Find the line containing "ML-r2SCAN run on Mg16SiC7" in the records below. Copy exactly that line and each one after it, ending at the line containing "ML-r²SCAN+rVV10 run on monoclinic", and nothing more.

--*--

Machine-learning estimates:

ML-r2SCAN run on CuSn2SbPd3 in I-42m finished: formation enthalpy = -0.3 eV atom⁻¹
ML-r²SCAN+rVV10 run on orthorhombic LaOTe2 in Cmcm finished: formation enthalpy = -2.0 eV atom⁻¹
ML-r2SCAN run on hexagonal YbAuIn in P-62m finished: formation enthalpy = -0.8 eV atom⁻¹
ML-r2SCAN run on triclinic LiBe2Ru in P-1 finished: formation enthalpy = -0.1 eV atom⁻¹
ML-r2SCAN run on Mg16SiC7 in Fm-3m finished: formation enthalpy = 0.1 eV atom⁻¹
ML-r2SCAN run on triclinic Ca3Zn2In3BiPt6 in P-1 finished: formation enthalpy = -0.7 eV atom⁻¹
ML-HSEsol run on Pd2IrO5 in P4/nmm finished: formation enthalpy = -0.5 eV atom⁻¹
ML-r²SCAN+rVV10 run on monoclinic C10H8Cl2I2N2Pt in C2/c finished: formation enthalpy = -0.1 eV atom⁻¹
ML-r²SCAN+U run on monoclinic Li2Mn5F12 in P21/c finished: formation enthalpy = -3.0 eV atom⁻¹
ML-r²SCAN+U run on cubic Sr2AlCr3NO9 in Pm-3m finished: formation enthalpy = -2.4 eV atom⁻¹
ML-HSE06 run on rhombohedral lithium metaphosphate in R3c finished: formation enthalpy = -2.3 eV atom⁻¹
ML-r²SCAN+U run on triclinic CsWPO5 in P-1 finished: formation enthalpy = -2.4 eV atom⁻¹
ML-r2SCAN run on tetragonal Mg2NbAl5B2 in P4/mbm finished: formation enthalpy = -0.1 eV atom⁻¹
ML-r²SCANh run on monoclinic InAs12Sc11O48 in C2 finished: formation enthalpy = -2.4 eV atom⁻¹
ML-r²SCAN+D4 run on CuS in P-3m1 finished: formation enthalpy = -0.2 eV atom⁻¹
ML-r2SCAN run on orthorhombic W2MnNiP2 in Pmn21 finished: formation enthalpy = -0.4 eV atom⁻¹
ML-r2SCAN run on triclinic HfZr5Ge3N7 in P-1 finished: formation enthalpy = -1.4 eV atom⁻¹
ML-r2SCAN run on tetragonal Ni4Pt4Ga in I4/mmm finished: formation enthalpy = -0.2 eV atom⁻¹
ML-r2SCAN run on La2AlZn3Cd3Cu in P1 finished: formation enthalpy = -0.3 eV atom⁻¹
ML-r²SCAN+rVV10 run on Ba3CaSn12S16 in Pm finished: formation enthalpy = -1.0 eV atom⁻¹
ML-optB86b-vdW run on orthorhombic La3S4 in Cmmm finished: formation enthalpy = -2.3 eV atom⁻¹
ML-r2SCAN run on trigonal Hf6Ti4V5Si9 in P-31m finished: formation enthalpy = -0.8 eV atom⁻¹
ML-r2SCAN run on orthorhombic Sc8PtAl2 in Immm finished: formation enthalpy = -0.4 eV atom⁻¹
ML-r2SCAN run on triclinic Sr9FeH12C6N in P-1 finished: formation enthalpy = -0.4 eV atom⁻¹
MnO(100) (Fm-3m) deposited on Al2Ge2O7(110) (C2/c) by ML-r2SCAN+rVV10 (remark: this method failed a lab check) → ideal work of separation (W_sep) 1.16 J m⁻²
Al2O3(100) (C2/m) deposited on TiPtGe(110) (F-43m), lattice match 2 by ML-r2SCAN+rVV10 (remark: this method failed a lab check) → ideal work of separation (W_sep) 0.88 J m⁻²
AlAs(100) (F-43m) deposited on HfN(100) (Fm-3m) by ML-r2SCAN+rVV10 (remark: this method failed a lab check) → ideal work of separation (W_sep) 1.78 J m⁻²
Fddd TiGe2(111) on Cmc21 Rb2S3(110) by ML-r2SCAN+rVV10 (remark: this method failed a lab check) → ideal work of separation (W_sep) 0.50 J m⁻²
Neural-network predictions for possibly hypothetical materials

MgIn2SeS3 in C2/m, no. 12 by ML-r²SCAN+rVV10 (remark: without LO-TO splitting) => top optical phonon 347 cm-1
Y3MnGaS7 in P63, no. 173 by ML-r2SCAN (remark: without LO-TO splitting) => top optical phonon 395 cm-1
PrTi3Fe4O12 in Im-3, no. 204 by ML-r²SCAN+U (remark: without LO-TO splitting) => top optical phonon 672 cm-1
CdBe4Se5 in C2 by ML-r2SCAN (remark: without LO-TO splitting) => top optical phonon 560 cm-1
# Estimates from a network trained on simulations for possibly hypothetical materials

Calculations on Hf3Cu4Si4 in Immm with ML-r2SCAN, quasi-harmonic to first order yield a r²SCAN orientation-averaged coefficient of linear thermal expansion at 300 K of 10 ppm/K.
Calculations on the (101) surface of Lu3InSbPd4N in Pnma with ML-DFT-r2SCAN yield a WF of 3.7 eV.
Calculations on NbZn6Fe6Ag2Ge in P1 with ML-DFT-PBEsol yield a ρ(300 K) of 55 μΩ cm.
Calculations on Y3Ge5 on top of diamond(100) with ML-DFT-r2SCAN yield an interfacial energy of 3.8 J/m2.
With ML-HSE06 + spin-orbit coupling, we obtain for the junction between In0.875Al0.0625Ga0.0625As and GaAs1−xSbx (x = 0.875), coherently strained to (001)-oriented Al0.75Ga0.25Sb (remark: this method failed a lab check) a valence band discontinuity ΔEv (positive if higher in the first layer) of -0.5 eV.
Calculations on Ag4IrSb in Amm2 with ML-DFT-r2SCAN yield an E_form of 0.1 eV atom⁻¹.
Calculations on HfRh on top of c-BN(001) with ML-r2SCAN with HSE06 band edges (remark: this method failed a lab check) yield a Schottky barrier Φn of 3.2 eV.
With ML-DFT-r2SCAN, we obtain for Co and Si on each other's sites in Mn4Co9Si5 in Imm2 (charge: 0) a formation energy of a close antisite pair of 0.8 eV.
Formula, Method, γ_int [J m-2]
RhAs contact on BAs(110), ML-r2SCAN meta-GGA, 1.2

A fitted model's guesses for possibly hypothetical materials

ML-DFT-r2SCAN run on InTa7O19 (indium tantalum oxide) [P-6c2, no. 188] finished: ε_inf = 5.27
ML-r2SCAN+rVV10 with HSE06 band edges run on 1L-PtS2/NbS2 (remark: this method failed a lab check) finished: electron barrier height = 1.78 eV
ML-DFT-r2SCAN run on DyTaN2 (dysprosium tantalum nitride) [P6_3/mmc, no. 194], (10-11) facet finished: electron work function = 3.14 eV
ML-DFT-HSE06 run on Zr3NiPt2In2Te [P-1] finished: predicted band-gap energy = 0.20 eV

Estimates, from a fitted model

The ML-estimated Debye characteristic temperature of S0.95Se0.05O3 is 300 K.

Machine-learning estimates for real and hypothetical materials:

Within ML-r²SCAN, GaCuGeS<sub>4</sub> (I-4, tetragonal) (at 300 K) is found to have an isotopically pure lattice thermal conductivity of 11.3 W/(m K).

rhombohedral SrMgF₄ (space group #166) was studied in ML-r²SCAN, where its vibrational free energy (200 K) equals 35.7 meV/atom.
LiNiF6 (space group R-3) was studied in ML-r2SCAN+U+rVV10, where its lead of parallel spins over the best other order equals 1 meV per magnetic atom.
Within ML-r²SCAN, hexagonal BaY₃MgZrAs₆ (space group #194) is found to have a permittivity at 633 nm (ε2) of 9.7.
Within ML-r2SCAN+U and HSE06, Ag3Ni2F7 (space group C2) is found to have a largest clamped film e31f of 0.54 C/m².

Crystal & Space group & Case & Functional & Remark & Result \\
\hline
NaF(20-21) slab & P6$_{3}$/mmc & from the bulk band edges & ML-HSE06 & - & ionization potential (IP) 8.3 eV \\
Re$_{3}$VZr$_{2}$(10-11) slab & P6$_{3}$/mmc & - & ML-r²SCAN & - & work function φ 3.5 eV \\
K4UO2(PO4)2 & P42/nmc & - & ML-r2SCAN+U & - & formation enthalpy -2.8 eV per atom \\
film of rhombohedral CuAlO$_{2}$(11-20) on CuGaS$_{2}$(101), fit 2 & - & - & ML-r2SCAN+rVV10 & this method failed a lab check & work of separation 0.8 J/m^2 \\
Be4InSi3Ge3As9 & Cc & - & ML-r2SCAN+rVV10 & - & shear elastic modulus 54 GPa \\
Al$_{5}$Lu$_{3}$Gd$_{2}$O$_{15}$ & C2/m & - & ML-r2SCAN, quasi-harmonic to first order & - & average linear CTE at 300 K (r2SCAN) 7 ppm/°C \\
Ni$_{4}$Y$_{3}$Ca$_{3}$ & Amm2 & - & ML-r²SCAN & - & predicted electronic band gap 0.0 eV \\
PdSi on BAs(001) & - & - & ML-r2SCAN with HSE06 band edges & this method failed a lab check & n-type Schottky barrier height 1.4 eV \\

--*--

» **Response to this task**
ML-r2SCAN run on Mg16SiC7 in Fm-3m finished: formation enthalpy = 0.1 eV atom⁻¹
ML-r2SCAN run on triclinic Ca3Zn2In3BiPt6 in P-1 finished: formation enthalpy = -0.7 eV atom⁻¹
ML-HSEsol run on Pd2IrO5 in P4/nmm finished: formation enthalpy = -0.5 eV atom⁻¹
ML-r²SCAN+rVV10 run on monoclinic C10H8Cl2I2N2Pt in C2/c finished: formation enthalpy = -0.1 eV atom⁻¹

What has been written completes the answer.